» PROBLEM REQUIREMENTS: Within the material below, locate the line with "Relaxed surfaces of Rb2AuBi (Cmcm)" and the line with "Rb 4.254 5.201 26.665", then return those two lines and all lines between them, exactly as written.

══════════════════════════════

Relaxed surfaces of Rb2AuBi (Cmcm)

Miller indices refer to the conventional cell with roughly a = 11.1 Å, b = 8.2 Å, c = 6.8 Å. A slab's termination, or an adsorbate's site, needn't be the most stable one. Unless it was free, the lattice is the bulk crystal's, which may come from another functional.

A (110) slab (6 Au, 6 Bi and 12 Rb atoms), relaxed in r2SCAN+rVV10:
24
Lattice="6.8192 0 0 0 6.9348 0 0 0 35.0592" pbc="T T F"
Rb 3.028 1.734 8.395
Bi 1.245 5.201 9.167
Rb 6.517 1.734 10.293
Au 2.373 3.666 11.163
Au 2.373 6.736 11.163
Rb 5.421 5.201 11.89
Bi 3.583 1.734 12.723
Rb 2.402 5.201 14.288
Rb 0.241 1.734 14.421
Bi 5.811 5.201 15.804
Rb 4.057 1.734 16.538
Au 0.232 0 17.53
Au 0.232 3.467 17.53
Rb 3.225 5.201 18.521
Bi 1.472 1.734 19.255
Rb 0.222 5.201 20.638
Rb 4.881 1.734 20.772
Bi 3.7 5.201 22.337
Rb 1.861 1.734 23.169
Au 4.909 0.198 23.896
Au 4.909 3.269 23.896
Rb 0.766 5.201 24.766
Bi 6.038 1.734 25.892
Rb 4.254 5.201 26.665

══════════════════════════════

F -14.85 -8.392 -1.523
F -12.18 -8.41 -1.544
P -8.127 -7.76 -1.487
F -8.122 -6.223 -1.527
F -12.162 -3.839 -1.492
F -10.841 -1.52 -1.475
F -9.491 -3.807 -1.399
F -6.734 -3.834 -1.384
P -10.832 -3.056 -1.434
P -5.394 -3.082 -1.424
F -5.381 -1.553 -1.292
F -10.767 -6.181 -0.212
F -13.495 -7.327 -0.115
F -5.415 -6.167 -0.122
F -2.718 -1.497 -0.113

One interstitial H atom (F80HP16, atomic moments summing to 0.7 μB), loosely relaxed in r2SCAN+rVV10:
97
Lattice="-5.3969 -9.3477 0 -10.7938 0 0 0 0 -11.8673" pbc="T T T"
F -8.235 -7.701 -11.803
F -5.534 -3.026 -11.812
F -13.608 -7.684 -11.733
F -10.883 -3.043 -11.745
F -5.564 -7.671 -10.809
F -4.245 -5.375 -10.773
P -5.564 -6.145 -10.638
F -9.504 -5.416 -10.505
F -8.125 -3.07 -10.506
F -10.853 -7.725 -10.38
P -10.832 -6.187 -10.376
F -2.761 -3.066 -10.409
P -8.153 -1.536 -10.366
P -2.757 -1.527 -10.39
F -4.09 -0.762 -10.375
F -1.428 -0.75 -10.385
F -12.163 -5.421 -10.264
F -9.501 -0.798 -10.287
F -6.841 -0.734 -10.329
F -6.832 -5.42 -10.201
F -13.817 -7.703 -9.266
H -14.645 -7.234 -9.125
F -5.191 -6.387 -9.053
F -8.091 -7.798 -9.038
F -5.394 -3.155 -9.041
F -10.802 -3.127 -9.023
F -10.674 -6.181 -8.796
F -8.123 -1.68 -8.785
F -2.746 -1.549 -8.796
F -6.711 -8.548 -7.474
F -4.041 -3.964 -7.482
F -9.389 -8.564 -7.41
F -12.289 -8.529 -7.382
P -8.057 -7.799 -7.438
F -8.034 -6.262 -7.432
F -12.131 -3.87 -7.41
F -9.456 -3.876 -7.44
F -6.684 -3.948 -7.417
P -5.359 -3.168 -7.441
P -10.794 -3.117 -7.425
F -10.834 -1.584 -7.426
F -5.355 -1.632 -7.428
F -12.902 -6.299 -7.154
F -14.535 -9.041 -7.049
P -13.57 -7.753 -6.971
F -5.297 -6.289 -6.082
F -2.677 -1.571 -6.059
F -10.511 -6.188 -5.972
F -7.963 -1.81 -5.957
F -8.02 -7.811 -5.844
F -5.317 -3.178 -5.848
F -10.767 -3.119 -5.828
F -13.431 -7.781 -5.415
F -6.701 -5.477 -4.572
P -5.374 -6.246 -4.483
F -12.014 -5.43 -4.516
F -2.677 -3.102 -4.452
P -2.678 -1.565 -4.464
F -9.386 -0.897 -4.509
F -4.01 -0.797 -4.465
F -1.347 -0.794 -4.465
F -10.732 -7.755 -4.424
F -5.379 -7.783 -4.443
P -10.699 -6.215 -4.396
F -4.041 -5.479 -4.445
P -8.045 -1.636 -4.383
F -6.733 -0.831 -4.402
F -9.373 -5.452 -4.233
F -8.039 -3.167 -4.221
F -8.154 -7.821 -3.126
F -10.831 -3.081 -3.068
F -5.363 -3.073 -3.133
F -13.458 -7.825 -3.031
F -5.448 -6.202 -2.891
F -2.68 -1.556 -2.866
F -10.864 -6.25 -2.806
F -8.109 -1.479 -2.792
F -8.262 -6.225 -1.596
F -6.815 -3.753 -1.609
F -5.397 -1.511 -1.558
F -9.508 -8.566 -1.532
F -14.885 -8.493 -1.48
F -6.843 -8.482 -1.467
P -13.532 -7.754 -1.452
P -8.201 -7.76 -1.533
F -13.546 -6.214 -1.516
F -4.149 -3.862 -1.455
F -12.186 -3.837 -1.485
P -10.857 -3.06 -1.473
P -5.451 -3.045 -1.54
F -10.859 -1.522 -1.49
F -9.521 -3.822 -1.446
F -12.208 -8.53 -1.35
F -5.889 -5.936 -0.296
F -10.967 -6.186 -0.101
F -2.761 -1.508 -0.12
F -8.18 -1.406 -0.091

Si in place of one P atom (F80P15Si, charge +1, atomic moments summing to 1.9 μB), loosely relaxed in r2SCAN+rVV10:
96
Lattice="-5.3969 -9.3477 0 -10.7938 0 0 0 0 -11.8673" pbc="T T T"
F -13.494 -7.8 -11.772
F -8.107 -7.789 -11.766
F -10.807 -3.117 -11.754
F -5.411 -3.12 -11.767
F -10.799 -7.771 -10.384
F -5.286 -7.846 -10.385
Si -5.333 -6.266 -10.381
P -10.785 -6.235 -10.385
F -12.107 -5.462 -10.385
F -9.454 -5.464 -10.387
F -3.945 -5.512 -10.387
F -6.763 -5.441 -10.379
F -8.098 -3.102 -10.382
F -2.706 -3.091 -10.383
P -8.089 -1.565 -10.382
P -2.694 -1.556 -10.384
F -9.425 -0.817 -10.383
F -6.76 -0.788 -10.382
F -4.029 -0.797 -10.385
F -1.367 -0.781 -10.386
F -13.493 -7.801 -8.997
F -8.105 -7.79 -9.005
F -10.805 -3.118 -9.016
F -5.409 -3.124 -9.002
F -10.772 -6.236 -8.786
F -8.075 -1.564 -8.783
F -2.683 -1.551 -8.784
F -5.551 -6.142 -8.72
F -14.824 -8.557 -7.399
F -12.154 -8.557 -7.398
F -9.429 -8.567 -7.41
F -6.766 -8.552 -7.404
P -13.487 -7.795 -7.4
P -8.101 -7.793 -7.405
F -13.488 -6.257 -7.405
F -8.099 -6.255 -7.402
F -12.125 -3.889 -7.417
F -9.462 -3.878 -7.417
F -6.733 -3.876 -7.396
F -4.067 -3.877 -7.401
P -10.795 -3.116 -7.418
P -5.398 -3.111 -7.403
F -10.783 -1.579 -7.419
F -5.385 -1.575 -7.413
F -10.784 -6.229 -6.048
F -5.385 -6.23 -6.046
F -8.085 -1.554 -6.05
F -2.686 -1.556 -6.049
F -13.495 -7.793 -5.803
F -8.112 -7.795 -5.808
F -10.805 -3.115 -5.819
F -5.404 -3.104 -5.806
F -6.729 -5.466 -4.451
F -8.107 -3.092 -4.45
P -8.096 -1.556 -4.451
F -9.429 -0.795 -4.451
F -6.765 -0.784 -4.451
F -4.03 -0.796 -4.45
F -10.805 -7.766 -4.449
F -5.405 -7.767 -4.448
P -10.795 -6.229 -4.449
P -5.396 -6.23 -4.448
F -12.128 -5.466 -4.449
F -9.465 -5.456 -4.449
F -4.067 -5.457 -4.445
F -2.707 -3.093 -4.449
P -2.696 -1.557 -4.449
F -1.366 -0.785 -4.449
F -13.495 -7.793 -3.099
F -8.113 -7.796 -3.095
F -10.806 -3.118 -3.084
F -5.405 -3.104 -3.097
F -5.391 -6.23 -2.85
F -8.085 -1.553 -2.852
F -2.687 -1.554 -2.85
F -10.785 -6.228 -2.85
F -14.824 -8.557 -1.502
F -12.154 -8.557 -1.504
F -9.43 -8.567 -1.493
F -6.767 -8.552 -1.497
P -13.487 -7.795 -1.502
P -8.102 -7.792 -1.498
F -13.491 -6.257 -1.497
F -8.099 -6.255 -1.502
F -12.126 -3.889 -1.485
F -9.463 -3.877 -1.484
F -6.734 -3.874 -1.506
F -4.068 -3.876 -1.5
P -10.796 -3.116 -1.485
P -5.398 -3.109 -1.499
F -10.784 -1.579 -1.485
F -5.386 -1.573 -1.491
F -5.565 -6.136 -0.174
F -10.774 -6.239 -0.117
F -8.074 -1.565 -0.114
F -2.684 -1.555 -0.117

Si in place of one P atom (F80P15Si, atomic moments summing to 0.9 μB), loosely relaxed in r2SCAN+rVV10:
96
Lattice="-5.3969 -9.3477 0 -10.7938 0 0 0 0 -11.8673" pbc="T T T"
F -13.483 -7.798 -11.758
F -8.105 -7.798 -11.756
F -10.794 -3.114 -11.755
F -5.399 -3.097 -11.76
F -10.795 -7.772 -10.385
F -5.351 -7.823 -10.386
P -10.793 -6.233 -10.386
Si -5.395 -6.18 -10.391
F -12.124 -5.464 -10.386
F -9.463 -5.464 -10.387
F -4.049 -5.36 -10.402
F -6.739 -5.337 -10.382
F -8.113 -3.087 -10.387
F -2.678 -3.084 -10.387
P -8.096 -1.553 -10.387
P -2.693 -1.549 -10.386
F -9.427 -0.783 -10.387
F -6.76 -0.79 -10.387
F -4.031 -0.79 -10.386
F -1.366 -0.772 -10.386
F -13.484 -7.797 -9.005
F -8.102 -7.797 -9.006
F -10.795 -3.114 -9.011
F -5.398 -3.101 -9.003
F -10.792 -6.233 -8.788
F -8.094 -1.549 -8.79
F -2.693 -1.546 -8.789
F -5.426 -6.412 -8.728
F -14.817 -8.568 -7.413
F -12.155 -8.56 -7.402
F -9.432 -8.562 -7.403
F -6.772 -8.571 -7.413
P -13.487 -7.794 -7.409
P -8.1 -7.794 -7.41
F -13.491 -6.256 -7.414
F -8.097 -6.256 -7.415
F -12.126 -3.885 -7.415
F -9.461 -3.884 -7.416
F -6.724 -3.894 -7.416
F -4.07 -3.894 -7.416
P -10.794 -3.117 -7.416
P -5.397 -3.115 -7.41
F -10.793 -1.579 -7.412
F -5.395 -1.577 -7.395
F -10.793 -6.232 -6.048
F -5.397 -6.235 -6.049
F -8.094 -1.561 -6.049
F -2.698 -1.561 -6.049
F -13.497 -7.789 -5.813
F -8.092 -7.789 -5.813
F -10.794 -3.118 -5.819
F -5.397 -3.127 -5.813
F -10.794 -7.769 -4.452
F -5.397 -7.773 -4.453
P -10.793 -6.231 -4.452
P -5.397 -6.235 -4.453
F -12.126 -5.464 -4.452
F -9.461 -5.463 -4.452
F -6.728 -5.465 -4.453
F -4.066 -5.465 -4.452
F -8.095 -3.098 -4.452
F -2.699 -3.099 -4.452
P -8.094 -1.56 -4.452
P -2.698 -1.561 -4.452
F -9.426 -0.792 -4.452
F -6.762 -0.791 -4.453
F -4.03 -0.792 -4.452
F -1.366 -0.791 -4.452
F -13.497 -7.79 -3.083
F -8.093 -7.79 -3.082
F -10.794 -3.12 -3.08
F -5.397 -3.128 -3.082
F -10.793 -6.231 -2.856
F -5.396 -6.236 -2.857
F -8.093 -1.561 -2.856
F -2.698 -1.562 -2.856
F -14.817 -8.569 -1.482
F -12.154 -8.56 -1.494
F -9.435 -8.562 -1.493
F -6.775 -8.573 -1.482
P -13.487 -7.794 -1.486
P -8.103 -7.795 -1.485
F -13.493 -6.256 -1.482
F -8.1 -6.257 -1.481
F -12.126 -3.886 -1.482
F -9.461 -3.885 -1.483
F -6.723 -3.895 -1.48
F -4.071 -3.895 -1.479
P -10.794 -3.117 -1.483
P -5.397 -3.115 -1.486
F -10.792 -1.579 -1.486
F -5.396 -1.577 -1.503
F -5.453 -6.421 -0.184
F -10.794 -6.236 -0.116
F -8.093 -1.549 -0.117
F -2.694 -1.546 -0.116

══════════════════════════════

» OUTPUT FOR THIS TASK:
Relaxed surfaces of Rb2AuBi (Cmcm)

Miller indices refer to the conventional cell with roughly a = 11.1 Å, b = 8.2 Å, c = 6.8 Å. A slab's termination, or an adsorbate's site, needn't be the most stable one. Unless it was free, the lattice is the bulk crystal's, which may come from another functional.

A (110) slab (6 Au, 6 Bi and 12 Rb atoms), relaxed in r2SCAN+rVV10:
24
Lattice="6.8192 0 0 0 6.9348 0 0 0 35.0592" pbc="T T F"
Rb 3.028 1.734 8.395
Bi 1.245 5.201 9.167
Rb 6.517 1.734 10.293
Au 2.373 3.666 11.163
Au 2.373 6.736 11.163
Rb 5.421 5.201 11.89
Bi 3.583 1.734 12.723
Rb 2.402 5.201 14.288
Rb 0.241 1.734 14.421
Bi 5.811 5.201 15.804
Rb 4.057 1.734 16.538
Au 0.232 0 17.53
Au 0.232 3.467 17.53
Rb 3.225 5.201 18.521
Bi 1.472 1.734 19.255
Rb 0.222 5.201 20.638
Rb 4.881 1.734 20.772
Bi 3.7 5.201 22.337
Rb 1.861 1.734 23.169
Au 4.909 0.198 23.896
Au 4.909 3.269 23.896
Rb 0.766 5.201 24.766
Bi 6.038 1.734 25.892
Rb 4.254 5.201 26.665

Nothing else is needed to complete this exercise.